Exactly the lines below from the one with "0.00 μB/atom |" up to and including the one with "-9.8, its log10" make up the answer, with nothing else added.

Saved entries

◆ ◆ ◆ ◆

| Formula | Symmetry | System | Method | Result |
|---|---|---|---|---|
| MgZr$_{4}$N$_{5}$ (magnesium zirconium nitride) | I4/m | wavelength: 633, thickness: 10 | r²SCAN, for the best-conducting or the mean polarisation | energy of the lowest plasmon for the best-conducting or the mean polarisation 2.78 eV |
| La$_{4}$Nb$_{3}$VO$_{16}$ (lanthanum niobium vanadium oxide) | P$\bar{4}$ | - | DD-RSH-CAM with spin-orbit coupling | computed band gap 6.22 eV |
| La2InTe | Cmcm | (010) surface | r²SCAN+rVV10 | work function 3.31 eV |
| CdAsP | Pna2$_{1}$ | temperature: 300 | DFT-HSE06 | lattice thermal conductivity in its best direction at 300 K by the Boltzmann equation in HSE06 7.62 W/(m K); mean lattice thermal conductivity with one isotope of each element at 300 K by the Boltzmann equation in HSE06 7.15 W/(m K); share of the heat-carrying phonons' scattering that is by four-phonon collisions at 300 K by the Boltzmann equation in HSE06 8.3 %; free path beyond which half of the heat is carried at 300 K by the Boltzmann equation in HSE06 275.9 nm; lattice thermal conductivity along a at 300 K by the Boltzmann equation in HSE06 7.30 W/(m K); lattice thermal conductivity along b at 300 K by the Boltzmann equation in HSE06 6.28 W/(m K) |
| HoRu₂B₂ | #70 | (101) surface plane | DFT-r2SCAN | surface energy 2.14 J/m2 |
| Ca$_{2}$BiScO$_{6}$ (calcium bismuth scandium oxide) | P2$_{1}$/c | - | DFT-HSE06 | volume 12.8 Å³/atom |
| Li$_{4}$Ba$_{3}$As$_{4}$ (lithium barium arsenide) | Immm | - | r²SCAN+rVV10 | net magnetic moment 0.00 μB/atom |
| LaRh$_{3}$Ge$_{2}$ (lanthanum rhodium germanide) | P6$_{3}$/mmc | - | DFT-r2SCAN | formation energy -0.79 eV/atom |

-9.8, its log10 of the reaction efficiency k/k_coll at 200 °C in the high-pressure limit equals -9.1, its log10 of the reaction efficiency k/k_coll at 300 °C in the high-pressure limit equals -8.7 and its log10 of the reaction efficiency k/k_coll at 400 °C in the high-pressure limit equals -8.4.
gas-phase ligand exchange between SnCl2 and Si2H6 to form SnHCl and SiH3SiH2Cl was studied in transition-state theory with Eckart tunneling on ωB97M-V//ωB97X-D3(BJ) (remark: not checked against measurements), where its log10 of the reaction efficiency k/k_coll at 100 °C in the high-pressure limit equals -15.7, its log10 of the reaction efficiency k/k_coll at 200 °C in the high-pressure limit equals -13.5, its log10 of the reaction efficiency k/k_coll at 300 °C in the high-pressure limit equals -12.0 and its log10 of the reaction efficiency k/k_coll at 400 °C in the high-pressure limit equals -11.0.
the gas-phase reaction Hf(MeCp)2(CH3)2 + Si(OH)(NH2)3 → Hf(OSi(NH2)3)(MeCp)(CH3)2 + MeCpH (second reactant: a molecular model of a silanol on nitride; surface modeled: silicon nitride; MeCpH: 1-methylcyclopentadiene) was studied in transition-state theory with Eckart tunneling on ωB97M-V//ωB97X-D3(BJ) (remark: not checked against measurements; part of the path wasn't followed, so the barrier may be higher), where its log10 of the reaction efficiency k/k_coll at 100 °C in the high-pressure limit equals -15.0, its log10 of the reaction efficiency k/k_coll at 200 °C in the high-pressure limit equals -13.5, its log10 of the reaction efficiency k/k_coll at 300 °C in the high-pressure limit equals -12.4 and its log10 of the reaction efficiency k/k_coll at 400 °C in the high-pressure limit equals -11.7.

◆ ◆ ◆ ◆

ANSWER.
| Li$_{4}$Ba$_{3}$As$_{4}$ (lithium barium arsenide) | Immm | - | r²SCAN+rVV10 | net magnetic moment 0.00 μB/atom |
| LaRh$_{3}$Ge$_{2}$ (lanthanum rhodium germanide) | P6$_{3}$/mmc | - | DFT-r2SCAN | formation energy -0.79 eV/atom |

-9.8, its log10 of the reaction efficiency k/k_coll at 200 °C in the high-pressure limit equals -9.1, its log10 of the reaction efficiency k/k_coll at 300 °C in the high-pressure limit equals -8.7 and its log10 of the reaction efficiency k/k_coll at 400 °C in the high-pressure limit equals -8.4.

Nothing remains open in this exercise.